> _Required work_: Extract all lines in the data that contain the word "wurtzite".

(Provided records Opens)

Values from experiment

As measured, Ge (2.5e+19 carriers per cm³, conductivity (optical) mass averaged over bands, from free-carrier susceptibility, heavily doped p-type) is found to have a hole mass of 0.3 m_e.

InAs (density-of-states, 300 K) was studied experimentally, and its hole mass equals 0.406 m_e.

As measured, CdS (P63mc, wurtzite, heavy hole, in the basal plane) is found to have a hole mass of 0.7 m_e.

CdSe (directional geometric average mass) was studied experimentally, and its hole mass equals 0.5 m_e.

As measured, Si (average weighted mass) is found to have a hole mass of 0.56 m_e.

Ge (diamond, light holes) was studied experimentally, and its hole mass equals 0.044 m_e.

CdS (300 K) was studied experimentally, and its hole mass equals 0.6 m_e.

GaSb (F-43m, zincblende, density-of-states, 300 K) was studied experimentally, and its hole mass equals 0.4 m_e.

Ge (light holes) was studied experimentally, and its hole mass equals 0.045 m_e.

As measured, InAs (heavy holes) is found to have a hole mass of 0.32 m_e.

As measured, Bi (semimetal, T-point hole pocket, in the basal plane, 4.2 K) is found to have a hole mass of 0.064 m_e.

As measured, GaSb (optical mass, upper valence band V1) is found to have a hole mass of 0.23 m_e.

As measured, ZnSe is found to have a hole mass of 0.53 m_e.

As measured, C (Fd-3m, diamond, two-band analysis neglecting split-off band, heavy holes) is found to have a hole mass of 1.1 m_e.

As measured, PtSb2 (Pa-3, cubic, first perpendicular ellipsoid mass, transverse) is found to have a hole mass of 0.098 m_e.

As measured, InP (single effective mass) is found to have a hole mass of 0.4 m_e.

PbS (low temperature, longitudinal) was studied experimentally, and its hole mass equals 0.105 m_e.

As measured, Ge (Fd-3m, diamond, light holes, 4.2 K) is found to have a hole mass of 0.044 m_e.

As measured, Ge (Fd-3m, diamond, light holes, 300 K) is found to have a hole mass of 0.043 m_e.

Si (averaged curvature mass, light holes, 300 K) was studied experimentally, and its hole mass equals 0.16 m_e.

As measured, ZnO (P63mc, wurtzite, valence bands v1 and v2) is found to have a hole mass of 0.59 m_e.

As measured, AlSb (mean value) is found to have a hole mass of 0.4 m_e.

As measured, InAs (F-43m, zincblende, light holes) is found to have a hole mass of 0.027 m_e.

As measured, GaN (average over x, y, z directions, 300 K) is found to have a hole mass of 0.6 m_e.

Bi2Te3 (band curvature mass, single valley, longitudinal, 298 K) was studied experimentally, and its hole mass equals 0.207 m_e.

As measured, AgBr (polaron mass, 111 ellipsoid, at 5 K or lower, transverse, 5 K) is found to have a hole mass of 0.79 m_e.

CdS (average over x, y, z directions, 300 K) was studied experimentally, and its hole mass equals 0.8 m_e.

InAs (low temperature, heavy holes) was studied experimentally, and its hole mass equals 0.35 m_e.

Cu2O (Pn-3m) was studied experimentally, and its hole mass equals 0.58 m_e.

As measured, PbTe (band curvature mass, transverse) is found to have a hole mass of 0.02 m_e.

AgBr (polaron mass) was studied experimentally, and its hole mass equals 1.1 m_e.

As measured, GaSb (light holes) is found to have a hole mass of 0.042 m_e.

(Provided records Closes)

> _Problem solution_:
As measured, CdS (P63mc, wurtzite, heavy hole, in the basal plane) is found to have a hole mass of 0.7 m_e.
As measured, ZnO (P63mc, wurtzite, valence bands v1 and v2) is found to have a hole mass of 0.59 m_e.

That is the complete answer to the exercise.